> _Problem to work on_: Down to the last line, set the entries down again exactly.

> _Stored data entries_:
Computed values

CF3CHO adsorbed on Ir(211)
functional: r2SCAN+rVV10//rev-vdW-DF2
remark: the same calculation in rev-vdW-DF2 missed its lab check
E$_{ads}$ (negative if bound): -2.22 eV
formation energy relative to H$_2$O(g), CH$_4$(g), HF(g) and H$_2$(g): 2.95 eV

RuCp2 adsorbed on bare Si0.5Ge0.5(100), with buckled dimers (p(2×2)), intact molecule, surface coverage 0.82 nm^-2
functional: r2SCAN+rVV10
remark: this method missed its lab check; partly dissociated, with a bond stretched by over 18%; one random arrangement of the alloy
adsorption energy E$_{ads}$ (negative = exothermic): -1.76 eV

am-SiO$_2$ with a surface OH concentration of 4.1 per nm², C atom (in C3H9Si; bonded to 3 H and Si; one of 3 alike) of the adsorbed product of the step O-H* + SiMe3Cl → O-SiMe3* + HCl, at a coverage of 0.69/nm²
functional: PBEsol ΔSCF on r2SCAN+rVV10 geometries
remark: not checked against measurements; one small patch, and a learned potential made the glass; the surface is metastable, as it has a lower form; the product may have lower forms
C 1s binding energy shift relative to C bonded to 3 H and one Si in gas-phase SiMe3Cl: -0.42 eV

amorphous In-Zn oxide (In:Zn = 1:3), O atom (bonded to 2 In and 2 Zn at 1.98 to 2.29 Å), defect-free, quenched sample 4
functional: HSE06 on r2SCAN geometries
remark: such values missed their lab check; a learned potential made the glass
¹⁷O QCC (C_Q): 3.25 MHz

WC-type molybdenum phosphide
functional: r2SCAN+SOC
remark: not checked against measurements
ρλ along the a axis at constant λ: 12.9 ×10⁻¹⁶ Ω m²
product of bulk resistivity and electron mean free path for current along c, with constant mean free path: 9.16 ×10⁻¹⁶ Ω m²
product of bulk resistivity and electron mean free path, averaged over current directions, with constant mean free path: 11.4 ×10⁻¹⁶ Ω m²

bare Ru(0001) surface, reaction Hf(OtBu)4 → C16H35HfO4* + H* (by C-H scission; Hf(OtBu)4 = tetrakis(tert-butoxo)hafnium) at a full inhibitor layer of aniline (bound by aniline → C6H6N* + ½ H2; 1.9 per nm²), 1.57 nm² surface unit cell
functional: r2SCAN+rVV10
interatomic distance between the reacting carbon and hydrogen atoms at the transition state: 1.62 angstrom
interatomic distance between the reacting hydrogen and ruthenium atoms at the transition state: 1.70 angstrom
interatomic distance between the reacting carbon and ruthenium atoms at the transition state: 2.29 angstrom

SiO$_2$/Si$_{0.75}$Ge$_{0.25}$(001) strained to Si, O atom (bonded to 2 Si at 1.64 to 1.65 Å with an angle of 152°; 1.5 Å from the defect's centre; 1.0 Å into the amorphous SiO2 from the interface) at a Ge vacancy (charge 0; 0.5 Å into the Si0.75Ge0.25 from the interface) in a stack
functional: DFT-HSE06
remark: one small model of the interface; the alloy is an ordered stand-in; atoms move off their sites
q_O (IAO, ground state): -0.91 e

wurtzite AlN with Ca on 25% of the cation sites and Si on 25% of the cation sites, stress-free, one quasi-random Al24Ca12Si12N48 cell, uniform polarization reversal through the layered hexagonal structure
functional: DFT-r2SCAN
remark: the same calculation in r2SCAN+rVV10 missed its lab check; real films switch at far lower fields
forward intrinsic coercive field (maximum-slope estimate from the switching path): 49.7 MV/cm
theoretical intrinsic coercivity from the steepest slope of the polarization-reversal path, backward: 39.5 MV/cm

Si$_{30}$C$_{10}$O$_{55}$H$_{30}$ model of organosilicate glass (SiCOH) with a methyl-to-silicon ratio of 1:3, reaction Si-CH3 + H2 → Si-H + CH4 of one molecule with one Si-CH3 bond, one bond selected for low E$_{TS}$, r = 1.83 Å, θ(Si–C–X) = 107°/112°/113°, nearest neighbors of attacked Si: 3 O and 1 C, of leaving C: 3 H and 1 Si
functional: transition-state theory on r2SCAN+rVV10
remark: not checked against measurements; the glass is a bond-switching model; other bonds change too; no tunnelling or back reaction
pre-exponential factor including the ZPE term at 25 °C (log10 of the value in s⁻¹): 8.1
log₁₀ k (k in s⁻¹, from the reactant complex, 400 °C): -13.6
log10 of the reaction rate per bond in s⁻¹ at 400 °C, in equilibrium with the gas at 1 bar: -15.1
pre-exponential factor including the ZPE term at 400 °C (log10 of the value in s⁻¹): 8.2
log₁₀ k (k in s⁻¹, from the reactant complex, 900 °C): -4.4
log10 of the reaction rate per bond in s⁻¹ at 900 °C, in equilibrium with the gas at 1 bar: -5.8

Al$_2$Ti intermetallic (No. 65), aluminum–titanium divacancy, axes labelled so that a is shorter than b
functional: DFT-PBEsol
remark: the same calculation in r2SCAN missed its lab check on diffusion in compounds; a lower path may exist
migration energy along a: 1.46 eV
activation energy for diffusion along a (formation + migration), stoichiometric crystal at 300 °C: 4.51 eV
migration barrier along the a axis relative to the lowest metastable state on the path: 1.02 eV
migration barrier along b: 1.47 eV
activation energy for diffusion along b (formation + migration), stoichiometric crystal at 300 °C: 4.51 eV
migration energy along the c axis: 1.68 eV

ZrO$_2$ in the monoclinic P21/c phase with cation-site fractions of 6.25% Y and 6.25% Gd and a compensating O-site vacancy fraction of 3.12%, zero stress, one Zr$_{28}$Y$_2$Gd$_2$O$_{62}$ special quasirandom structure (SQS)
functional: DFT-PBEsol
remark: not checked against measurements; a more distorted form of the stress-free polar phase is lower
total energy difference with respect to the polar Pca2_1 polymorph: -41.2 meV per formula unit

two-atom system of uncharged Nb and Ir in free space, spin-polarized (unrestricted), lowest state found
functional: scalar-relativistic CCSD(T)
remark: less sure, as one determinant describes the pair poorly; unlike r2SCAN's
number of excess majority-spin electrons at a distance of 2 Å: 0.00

> _Answer to the exercise_:
Computed values

CF3CHO adsorbed on Ir(211)
functional: r2SCAN+rVV10//rev-vdW-DF2
remark: the same calculation in rev-vdW-DF2 missed its lab check
E$_{ads}$ (negative if bound): -2.22 eV
formation energy relative to H$_2$O(g), CH$_4$(g), HF(g) and H$_2$(g): 2.95 eV

RuCp2 adsorbed on bare Si0.5Ge0.5(100), with buckled dimers (p(2×2)), intact molecule, surface coverage 0.82 nm^-2
functional: r2SCAN+rVV10
remark: this method missed its lab check; partly dissociated, with a bond stretched by over 18%; one random arrangement of the alloy
adsorption energy E$_{ads}$ (negative = exothermic): -1.76 eV

am-SiO$_2$ with a surface OH concentration of 4.1 per nm², C atom (in C3H9Si; bonded to 3 H and Si; one of 3 alike) of the adsorbed product of the step O-H* + SiMe3Cl → O-SiMe3* + HCl, at a coverage of 0.69/nm²
functional: PBEsol ΔSCF on r2SCAN+rVV10 geometries
remark: not checked against measurements; one small patch, and a learned potential made the glass; the surface is metastable, as it has a lower form; the product may have lower forms
C 1s binding energy shift relative to C bonded to 3 H and one Si in gas-phase SiMe3Cl: -0.42 eV

amorphous In-Zn oxide (In:Zn = 1:3), O atom (bonded to 2 In and 2 Zn at 1.98 to 2.29 Å), defect-free, quenched sample 4
functional: HSE06 on r2SCAN geometries
remark: such values missed their lab check; a learned potential made the glass
¹⁷O QCC (C_Q): 3.25 MHz

WC-type molybdenum phosphide
functional: r2SCAN+SOC
remark: not checked against measurements
ρλ along the a axis at constant λ: 12.9 ×10⁻¹⁶ Ω m²
product of bulk resistivity and electron mean free path for current along c, with constant mean free path: 9.16 ×10⁻¹⁶ Ω m²
product of bulk resistivity and electron mean free path, averaged over current directions, with constant mean free path: 11.4 ×10⁻¹⁶ Ω m²

bare Ru(0001) surface, reaction Hf(OtBu)4 → C16H35HfO4* + H* (by C-H scission; Hf(OtBu)4 = tetrakis(tert-butoxo)hafnium) at a full inhibitor layer of aniline (bound by aniline → C6H6N* + ½ H2; 1.9 per nm²), 1.57 nm² surface unit cell
functional: r2SCAN+rVV10
interatomic distance between the reacting carbon and hydrogen atoms at the transition state: 1.62 angstrom
interatomic distance between the reacting hydrogen and ruthenium atoms at the transition state: 1.70 angstrom
interatomic distance between the reacting carbon and ruthenium atoms at the transition state: 2.29 angstrom

SiO$_2$/Si$_{0.75}$Ge$_{0.25}$(001) strained to Si, O atom (bonded to 2 Si at 1.64 to 1.65 Å with an angle of 152°; 1.5 Å from the defect's centre; 1.0 Å into the amorphous SiO2 from the interface) at a Ge vacancy (charge 0; 0.5 Å into the Si0.75Ge0.25 from the interface) in a stack
functional: DFT-HSE06
remark: one small model of the interface; the alloy is an ordered stand-in; atoms move off their sites
q_O (IAO, ground state): -0.91 e

wurtzite AlN with Ca on 25% of the cation sites and Si on 25% of the cation sites, stress-free, one quasi-random Al24Ca12Si12N48 cell, uniform polarization reversal through the layered hexagonal structure
functional: DFT-r2SCAN
remark: the same calculation in r2SCAN+rVV10 missed its lab check; real films switch at far lower fields
forward intrinsic coercive field (maximum-slope estimate from the switching path): 49.7 MV/cm
theoretical intrinsic coercivity from the steepest slope of the polarization-reversal path, backward: 39.5 MV/cm

Si$_{30}$C$_{10}$O$_{55}$H$_{30}$ model of organosilicate glass (SiCOH) with a methyl-to-silicon ratio of 1:3, reaction Si-CH3 + H2 → Si-H + CH4 of one molecule with one Si-CH3 bond, one bond selected for low E$_{TS}$, r = 1.83 Å, θ(Si–C–X) = 107°/112°/113°, nearest neighbors of attacked Si: 3 O and 1 C, of leaving C: 3 H and 1 Si
functional: transition-state theory on r2SCAN+rVV10
remark: not checked against measurements; the glass is a bond-switching model; other bonds change too; no tunnelling or back reaction
pre-exponential factor including the ZPE term at 25 °C (log10 of the value in s⁻¹): 8.1
log₁₀ k (k in s⁻¹, from the reactant complex, 400 °C): -13.6
log10 of the reaction rate per bond in s⁻¹ at 400 °C, in equilibrium with the gas at 1 bar: -15.1
pre-exponential factor including the ZPE term at 400 °C (log10 of the value in s⁻¹): 8.2
log₁₀ k (k in s⁻¹, from the reactant complex, 900 °C): -4.4
log10 of the reaction rate per bond in s⁻¹ at 900 °C, in equilibrium with the gas at 1 bar: -5.8

Al$_2$Ti intermetallic (No. 65), aluminum–titanium divacancy, axes labelled so that a is shorter than b
functional: DFT-PBEsol
remark: the same calculation in r2SCAN missed its lab check on diffusion in compounds; a lower path may exist
migration energy along a: 1.46 eV
activation energy for diffusion along a (formation + migration), stoichiometric crystal at 300 °C: 4.51 eV
migration barrier along the a axis relative to the lowest metastable state on the path: 1.02 eV
migration barrier along b: 1.47 eV
activation energy for diffusion along b (formation + migration), stoichiometric crystal at 300 °C: 4.51 eV
migration energy along the c axis: 1.68 eV

ZrO$_2$ in the monoclinic P21/c phase with cation-site fractions of 6.25% Y and 6.25% Gd and a compensating O-site vacancy fraction of 3.12%, zero stress, one Zr$_{28}$Y$_2$Gd$_2$O$_{62}$ special quasirandom structure (SQS)
functional: DFT-PBEsol
remark: not checked against measurements; a more distorted form of the stress-free polar phase is lower
total energy difference with respect to the polar Pca2_1 polymorph: -41.2 meV per formula unit

two-atom system of uncharged Nb and Ir in free space, spin-polarized (unrestricted), lowest state found
functional: scalar-relativistic CCSD(T)
remark: less sure, as one determinant describes the pair poorly; unlike r2SCAN's
number of excess majority-spin electrons at a distance of 2 Å: 0.00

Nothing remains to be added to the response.